### Task brief
Set down exactly the lines below, starting at the one that contains "from the mean" and ending at the one that contains "-1.48 ×10⁻¹⁰ m³/C", with both of those lines included and nothing else.

[Data for review — start]

DFT results

YZnGa in P63/mmc, r2SCAN structure
functional: r²SCAN+SOC + Boltzmann transport with a constant relaxation time
remark: the same calculation in r2SCAN missed its lab check on Hall coefficients for a constant mean free path; a component's sign depends on the scattering that is assumed
ordinary weak-field Hall coefficient at 295 K (negative if electron-like) (field along a): 2.42 ×10⁻¹⁰ m³/C
ordinary weak-field Hall coefficient at 295 K (negative if electron-like) (field along c): 3.77 ×10⁻¹⁰ m³/C
ordinary weak-field Hall coefficient at 295 K (negative if electron-like) (averaged over directions): 2.87 ×10⁻¹⁰ m³/C

Ta2B in I4/mcm, r2SCAN structure
functional: PBEsol + Boltzmann transport with a constant relaxation time
remark: the same calculation in r2SCAN missed its lab check on Hall coefficients for a constant mean free path; the lattice has imaginary phonons at 295 K in one or more functionals; so anisotropic that a polycrystal's value can lie far from the mean
ordinary weak-field Hall coefficient at 295 K (negative if electron-like) (field along a): -1.48 ×10⁻¹⁰ m³/C
ordinary weak-field Hall coefficient at 295 K (negative if electron-like) (field along c): 0.716 ×10⁻¹⁰ m³/C
ordinary weak-field Hall coefficient at 295 K (negative if electron-like) (averaged over directions): -0.745 ×10⁻¹⁰ m³/C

[Data for review — finish]

### Result below
remark: the same calculation in r2SCAN missed its lab check on Hall coefficients for a constant mean free path; the lattice has imaginary phonons at 295 K in one or more functionals; so anisotropic that a polycrystal's value can lie far from the mean
ordinary weak-field Hall coefficient at 295 K (negative if electron-like) (field along a): -1.48 ×10⁻¹⁰ m³/C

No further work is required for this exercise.